**What to do:**
From the line containing "Within DFT (r2SCAN), an" down to the last line of the material below, copy each line exactly and leave out the rest.

------------------------

Within DFT (LDA), a neutral O interstitial (O_i) in As3Ca2La4N2 (I4/mmm) (supercell size: 33 atoms) is found to have a density of states N(E) averaged over approximately E_F ± 0.4 eV of 0.142 states/eV per atom.
Within r2SCAN+SOC, an As atom occupying a Si lattice site (As_Si) in B2 iron monosilicide (substituted fraction x = 1/16) is found to have a density of states N(E) averaged over approximately E_F ± 0.4 eV of 0.594 states/eV per atom.
Within GAM, Ni3Pd3Sn2 (Pmmm) is found to have a density of states N(E) averaged over approximately E_F ± 0.4 eV of 0.797 states/eV per atom.
A neutral vacancy on the W sublattice (V_W) (site 3 of 3) in MoNbW6 (P4/mmm) (supercell size: 32 atoms) was studied in DFT (r2SCAN), where its density of states N(E) averaged over approximately E_F ± 0.4 eV equals 0.481 states/eV per atom.
CaMnIn4Se8 (R3m) was studied in DFT-PBEsol (remark: doubtful), where its density of states N(E) averaged over approximately E_F ± 0.4 eV equals 0.174 states/eV per atom.
Within r2SCAN+rVV10, GeNi3RuSi3 (R3) is found to have a density of states N(E) averaged over approximately E_F ± 0.4 eV of 0.314 states/eV per atom.
Within hybrid DFT (HSE06), an In atom occupying a Si lattice site (In_Si) (site 3 of 3) in C8NbSi7 (P-4m2) (substituted fraction x = 1/14) is found to have a density of states N(E) averaged over approximately E_F ± 0.4 eV of 0.157 states/eV per atom.
Within DFT (r2SCAN), an In atom occupying a Ga lattice site (In_Ga) in CaGaRh2Si (I4mm) (substituted fraction x = 1/5) is found to have a density of states N(E) averaged over approximately E_F ± 0.4 eV of 0.381 states/eV per atom.
trititanium aluminide (Pm-3n) was studied in DFT (r2SCAN), where its density of states N(E) averaged over approximately E_F ± 0.4 eV equals 1.372 states/eV per atom.
Within DFT-PBEsol, a substitutional Ag impurity (Ag_Mg) in hcp magnesium (substituted fraction x = 1/36) is found to have a density of states N(E) averaged over approximately E_F ± 0.4 eV of 0.390 states/eV per atom.
A Hf atom occupying a Nb lattice site (Hf_Nb) in IrNb2Rh (P4/mmm) (substituted fraction x = 1/16) was studied in hybrid DFT (HSE06), where its density of states N(E) averaged over approximately E_F ± 0.4 eV equals 0.635 states/eV per atom.
A Pt atom occupying an Ir lattice site (Pt_Ir) in Ir3Ru3V2 (P-6m2) (substituted fraction x = 1/9) was studied in DFT-PBEsol, where its density of states N(E) averaged over approximately E_F ± 0.4 eV equals 1.018 states/eV per atom.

------------------------

**Response to the exercise:**
Within DFT (r2SCAN), an In atom occupying a Ga lattice site (In_Ga) in CaGaRh2Si (I4mm) (substituted fraction x = 1/5) is found to have a density of states N(E) averaged over approximately E_F ± 0.4 eV of 0.381 states/eV per atom.
trititanium aluminide (Pm-3n) was studied in DFT (r2SCAN), where its density of states N(E) averaged over approximately E_F ± 0.4 eV equals 1.372 states/eV per atom.
Within DFT-PBEsol, a substitutional Ag impurity (Ag_Mg) in hcp magnesium (substituted fraction x = 1/36) is found to have a density of states N(E) averaged over approximately E_F ± 0.4 eV of 0.390 states/eV per atom.
A Hf atom occupying a Nb lattice site (Hf_Nb) in IrNb2Rh (P4/mmm) (substituted fraction x = 1/16) was studied in hybrid DFT (HSE06), where its density of states N(E) averaged over approximately E_F ± 0.4 eV equals 0.635 states/eV per atom.
A Pt atom occupying an Ir lattice site (Pt_Ir) in Ir3Ru3V2 (P-6m2) (substituted fraction x = 1/9) was studied in DFT-PBEsol, where its density of states N(E) averaged over approximately E_F ± 0.4 eV equals 1.018 states/eV per atom.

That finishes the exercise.